→ Exercise instructions: Below are entries; work out how many of their lines hold "formation", giving only that number.

→ Exercise data:

--------------------

formula	space group	case	functional	remark	result	measured
Cd2HgSSe2	Cm	-	optB86b-vdW	doubtful: it includes the strain energy of another functional's geometry	formation energy from the elements -0.45 eV atom⁻¹	-
Ge3Sn8C	P3m1	+1.5% biaxial strain in the (0001) plane	GFN1-xTB (tight binding)	doubtful: it relaxed to a cell whose proportions differ from the given one's by over 8%	V/N 27.5 Å3/atom	-
C4H6N4O3Se2	P-1	-2.4% isotropic strain within the (100) plane	HISS	-	calculated band gap 4.66 eV	-
Zn4CdSeTe4	Cm	+1.2% [0001]/[1-100] shear strain	r²SCAN	-	CBM effective mass 0.13 m_e	-
Hf2MgB6	P6/mmm	keeping the MgTi2B6 lattice	r²SCAN	-	density of states N(E) averaged over approximately EF ± 0.2 eV 0.136 states/eV per atom; G_VRH 277.6 GPa; Young's modulus E in the Hill approximation 650.1 GPa; elastic tensor component C11 723.2 GPa; elastic tensor component C12 125.7 GPa; elastic tensor component C13 166.0 GPa	-
InPS3	Immm	-	GGA-PBEsol	-	minimum optical phonon frequency ω_min at the Γ point (imaginary modes negative) 24.20 cm^-1; average electronic part of the relative permittivity 8.372; energy at which optical absorption first reaches 10 per micrometre 1.905 eV; optical reflectivity at a wavelength of 589 nm 31.05 %; RI at 589 nm 3.463; extinction coefficient at 589 nm 0.414	-
AgCuAl2O4	P-6m2	-	RPA@r2SCAN	-	formation energy from the elements -2.29 eV atom⁻¹	-
face-centered cubic argon	-	-	HSE06+D3	-	calculated band gap 10.19 eV	band gap 14.3 eV (solid, solid, not at room temperature)
Ga2ZnBaGe	C2	-	GGA-PBEsol	-	V/N 21.7 Å3/atom	-
CrNbHfN3	C2/m	-	r²SCAN	not the ground state	net magnetic moment μ 0.40 μB/atom	-
HfTaTeSSe2	Pm	+2.4% biaxial strain in the (001) plane	HSE	-	density of states N(E) averaged over approximately EF ± 0.4 eV 0.392 states/eV per atom	-
MnAcTeO6	P-31c	-	r²SCAN	-	spin polarization around the Fermi energy 100 %; max. atomic spin moment ms 3.759 μB; ΔE relative to the P312 configuration -0.486 meV atom⁻¹	-
PbSiC2	Pmm2	at 0.5 gigapascals	r2SCAN+rVV10	doubtful	mean carrier speed at the Fermi energy 7.228 10⁵ m/s	-
WInO4	Cmmm	-1% uniaxial strain along [010]	r²SCAN	-	maximum first-shell W–neighbour separation r_max 2.035 Å; avg. transverse strain εT 0.227 %	-
BeSnPbSe3	P21/m	-	r²SCAN	-	V/N 28.2 Å3/atom	-
VNb2TaO10	Cm	-	r²SCAN	-	distance from niobium to the closest atom in its first coordination shell 1.865 Å; maximum first-shell Nb–neighbour separation r_max 2.234 Å	-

--------------------

→ Result of the exercise: 2